_Task details_: Please output the section of the listing below that opens with the line containing "Compound, Space group, Functional, Result" and closes with the line containing "LaRuIn, C2/m, DFT", exactly and with nothing else.

_Input data_:
DFT results

FeRh2In in P4/mmm, at 6 GPa
functional: DFT-PBEsol
total magnetic moment per atom: 1.05 μB/atom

First-principles data

Compound, Space group, Functional, Result
BaScAs2O8, "C2/m, #12", DFT (r2SCAN), abs(C_Q) for Sc 5.83 MHz; highest zero-field quadrupole resonance frequency of the Sc nuclei 1.24 MHz; EFG V_zz (As) 4.89 ×10²¹ V/m²; asymmetry parameter of the electric field gradient at As 0.99; abs(C_Q) for As 36.7 MHz; highest zero-field quadrupole resonance frequency of the As nuclei 21.1 MHz
LaRuIn, C2/m, DFT (r2SCAN), abs(C_Q) for Ru 185 MHz; highest zero-field quadrupole resonance frequency of the Ru nuclei 51.5 MHz; EFG V_zz (In) 16.0 ×10²¹ V/m²; asymmetry parameter of the electric field gradient at In 0.52; abs(C_Q) for In 300 MHz; highest zero-field quadrupole resonance frequency of the In nuclei 48.8 MHz
LiK3Rb4Br8, "R-3m, #166", r2SCAN+rVV10, abs(C_Q) for Li 0.0095 MHz; highest zero-field quadrupole resonance frequency of the Li nuclei 0.0048 MHz
CrNaCs2O4, "P21, #4", r2SCAN+U, abs(C_Q) for Cr 33.7 MHz; highest zero-field quadrupole resonance frequency of the Cr nuclei 17.2 MHz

{"formula": "SnS2", "case": "sheet, both in-plane lattice constants changed by +3%", "xc": "DFT-PBEsol", "CBM depth below vacuum [eV]": 5.4}
{"formula": "tetragonal TaIr8", "sg": "I4/mmm", "xc": "DFT-r2SCAN", "lattice constant a [angstrom]": 8.232, "lattice constant c [angstrom]": 3.880, "theoretical density [g/cm^3]": 21.71, "⟨dNN⟩ [angstrom]": 2.726}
Calculated properties

- CaO5PbZr in P-1: AM05 average electron effective mass 0.45 mₑ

Simulation summary

Compound & Space group & Method & Remark & Highest-frequency Γ mode without LO–TO splitting [cm⁻¹] \\
\hline
Pb2AlTaO6 & P4/mmm & LDA & without LO-TO splitting & 764 \\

Simulation summary

1. Σ25 (534)[11-2] symmetric tilt grain boundary in CsCl-type RuAl: DFT-r2SCAN nearest-neighbor Al-Al distance (shortest) 2.49 Å, nearest-neighbour Al–Ru spacing (minimum) 2.37 Å, nearest-neighbor Ru-Ru distance (shortest) 2.42 Å
2. Σ55 (9-52)[11-2] symmetric tilt grain boundary in fcc Al: DFT-r2SCAN nearest-neighbor Al-Al distance (shortest) 2.55 Å
3. Al$_2$Zr$_3$ (P4$_2$/mnm): rev-vdW-DF2 nearest-neighbor Al-Al distance 2.615 Å, nearest Al–Zr separation 2.780 Å, nearest-neighbor Zr-Zr distance 3.257 Å
4. Al$_4$Zr$_5$ (P6$_3$/mcm): rev-vdW-DF2 nearest-neighbor Al-Al distance 2.881 Å, nearest Al–Zr separation 2.844 Å, nearest-neighbor Zr-Zr distance 2.881 Å
5. the Σ19 (331)[1-10] symmetric tilt grain boundary in CsCl-type NiAl: DFT-r2SCAN (remark: a lower structure may exist) nearest-neighbor Al-Al distance (shortest) 2.57 Å, nearest-neighbour Al–Ni spacing (minimum) 2.32 Å, nearest-neighbor Ni-Ni distance (shortest) 2.32 Å
6. the Σ3 (22-1)/(001)[1-10] asymmetric tilt grain boundary in L12 Al3Sc: DFT-r2SCAN nearest-neighbor Al-Al distance (shortest) 2.52 Å, nearest-neighbour Al–Sc spacing (minimum) 2.80 Å, nearest-neighbor Sc-Sc distance (shortest) 3.68 Å
7. Σ13 (320)[001] symmetric tilt grain boundary in CsCl-type IrAl: DFT-r2SCAN nearest-neighbor Al-Al distance (shortest) 2.49 Å, nearest-neighbour Al–Ir spacing (minimum) 2.48 Å, nearest-neighbor Ir-Ir distance (shortest) 2.75 Å
8. Al$_3$Zr$_2$ (Fdd2): rev-vdW-DF2 nearest-neighbor Al-Al distance 2.658 Å, nearest Al–Zr separation 2.863 Å
9. (11-23) twin boundary in corundum Al2O3: DFT-r2SCAN nearest-neighbor Al-Al distance 2.46 Å, shortest Al···O contact 1.73 Å, nearest-neighbor O-O distance 2.47 Å
10. aluminum nitride: rev-vdW-DF2 nearest-neighbor Al-Al distance 3.084 Å, nearest Al–N separation 1.897 Å, nearest-neighbor N-N distance 3.084 Å
11. V7Al45 (C2/m): rev-vdW-DF2 nearest-neighbor Al-Al distance 2.610 Å, nearest Al–V separation 2.522 Å, nearest-neighbor V-V distance 2.586 Å
12. Σ59 (7-13)[11-2] symmetric tilt grain boundary in CsCl-type RhAl: DFT-r2SCAN nearest-neighbor Al-Al distance (shortest) 2.58 Å, nearest-neighbour Al–Rh spacing (minimum) 2.40 Å, nearest-neighbor Rh-Rh distance (shortest) 2.49 Å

Calculated properties

r2SCAN run on Ni7ZnAs2 (I4/mmm) finished: real part of the dielectric constant at a wavelength of 633 nm = -8.9, ε″(633 nm) = 19
r2SCAN run on La2Zn4Al3Sn (P-4m2) finished: real part of the dielectric constant at a wavelength of 633 nm = -2.6, ε″(633 nm) = 29
r2SCAN run on Tl3O4 (Fd-3m) finished: real part of the dielectric constant at a wavelength of 633 nm = 2.4, ε″(633 nm) = 1.0
r2SCAN run on CrRu2Ir (P4/mmm) finished: real part of the dielectric constant at a wavelength of 633 nm = -3.4, ε″(633 nm) = 40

_Response area_:
Compound, Space group, Functional, Result
BaScAs2O8, "C2/m, #12", DFT (r2SCAN), abs(C_Q) for Sc 5.83 MHz; highest zero-field quadrupole resonance frequency of the Sc nuclei 1.24 MHz; EFG V_zz (As) 4.89 ×10²¹ V/m²; asymmetry parameter of the electric field gradient at As 0.99; abs(C_Q) for As 36.7 MHz; highest zero-field quadrupole resonance frequency of the As nuclei 21.1 MHz
LaRuIn, C2/m, DFT (r2SCAN), abs(C_Q) for Ru 185 MHz; highest zero-field quadrupole resonance frequency of the Ru nuclei 51.5 MHz; EFG V_zz (In) 16.0 ×10²¹ V/m²; asymmetry parameter of the electric field gradient at In 0.52; abs(C_Q) for In 300 MHz; highest zero-field quadrupole resonance frequency of the In nuclei 48.8 MHz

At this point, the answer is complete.